• **Task details**
Please count the lines with the word "Pnnm" in the material below, then state the number by itself.

-*-

- film of V₅Si₃ on Si(110), with segregated Ba: r2SCAN with HSE06 band edges (remark: this method failed its lab check) Schottky barrier Φn 0.23 eV, Schottky barrier Φp 0.89 eV
- TiSi₂(001) [Cmcm]/MoS₂(0001) [R3m] interface: r2SCAN+rVV10 with HSE06 band edges (remark: this method failed a lab check: a barrier's change between two metals on one substrate) Schottky barrier Φn 0.39 eV, Schottky barrier Φp 1.02 eV
- MoN(112̄0) [P6₃mc]/MoS₂(0001) [P6₃/mmc] interface: r2SCAN+rVV10 with HSE06 band edges (remark: this method failed a lab check: a barrier's change between two metals on one substrate) Schottky barrier Φn 0.45 eV, Schottky barrier Φp 1.00 eV
- Al₀.₄₃₇₅Ga₀.₅₆₂₅As₀.₄₃₇₅P₀.₅₆₂₅/In₀.₁₂₅Al₀.₆₂₅Ga₀.₂₅As₀.₁₂₅P₀.₈₇₅ heterojunction, pseudomorphic on GaAs(110): HSE06 + spin-orbit coupling CBM of the second layer relative to the first layer -0.175 eV, VBM of the first layer relative to the second layer 0.252 eV, calculated energy gap of the first layer 1.958 eV, calculated energy gap of the second layer 2.035 eV
- Tc3Ta on amorphous SiO2: r2SCAN with HSE06 band edges (remark: a learned potential made the glass; doubtful) Schottky barrier Φp 5.108 eV
- LiBr(100) [Fm3̄m]/CoAsS(010) [Pca2₁] interface: r2SCAN+rVV10 interfacial work of separation 0.63 J/m2, minimum interfacial distance 2.44 Å, interface dipole potential -1.09 eV
- FeSe₂(010) [Pnnm]/SiO₂(100) [I4̄2d] interface: r2SCAN+rVV10 minimum interfacial distance 1.89 Å
- Cu(110) [Fm3̄m]/Bi₂Sn₂O₇(110) [Fd3̄m] interface: r2SCAN+rVV10 (remark: this method failed a lab check: work of separation) interfacial work of separation 0.96 J/m2
- ZnSe(110) [F4̄3m] on top of ZnS(110) [F4̄3m]: r2SCAN+rVV10 VBM of the film relative to the substrate 0.60 eV
- largely disordered PtTl gate on a-HfO₂, with 2 interfacial O atoms per nm²: r2SCAN with HSE06 band edges (remark: a learned potential made the glass; doubtful) Schottky barrier Φp 2.671 eV
- IrSb₃(110) [Im3̄]/BP(110) [F4̄3m] interface: r2SCAN+rVV10 minimum interfacial distance 2.19 Å
- P4/mmm TiAl(101) on P-1 Mg2V2O7(010): r2SCAN+rVV10 (remark: this method failed a lab check: work of separation) interfacial work of separation 1.98 J/m2
- GaAs₀.₆₈₇₅Sb₀.₃₁₂₅/AlAs₀.₉₃₇₅Sb₀.₀₆₂₅ heterojunction, pseudomorphic on In₀.₆₂₅Al₀.₃₇₅P(001): HSE06 + spin-orbit coupling CBM of the second layer relative to the first layer 0.116 eV, VBM of the first layer relative to the second layer 0.834 eV, calculated energy gap of the first layer 0.862 eV, calculated energy gap of the second layer 1.813 eV
- GaN(112̄0) [P6₃mc] on top of RuP₂(010) [Pnnm]: r2SCAN+rVV10 with HSE06 band edges VBM of the film relative to the substrate -0.91 eV, CBM of the film relative to the substrate 1.24 eV
- I-42d AgInTe2(001) on I-42d ZnSnSb2(100), fit 2: r2SCAN+rVV10 minimum distance across the interface 2.68 Å
- HfSi on Si(110), with segregated Ge: r2SCAN meta-GGA energy per unit interface area 1.42 J/m2
- amorphous Sn0.6La0.4O1.8 on 4H-SiC: r2SCAN with hybrid band edges (remark: a learned potential made the glass; this method failed a lab check: barrier for electrons) conduction-band offset ΔEc (insulator relative to the semiconductor) -1.04 eV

-*-

• **Written solution**
2